Task instructions — Return, from the listing below, each line where the word "atom" appears.

Material provided —
Simulation summary

Ba2Ag4Sn3Bi [P-4m2] / DFT (PBEsol) / volume 26.5 Å³ per atom
CaV2O4 [Pnma] / DFT (r2SCAN) / net moment 0.57 μB per atom
V2MoS8 [Cmm2] / DFT-LDA / calculated band gap 0.00 eV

Result —
Ba2Ag4Sn3Bi [P-4m2] / DFT (PBEsol) / volume 26.5 Å³ per atom
CaV2O4 [Pnma] / DFT (r2SCAN) / net moment 0.57 μB per atom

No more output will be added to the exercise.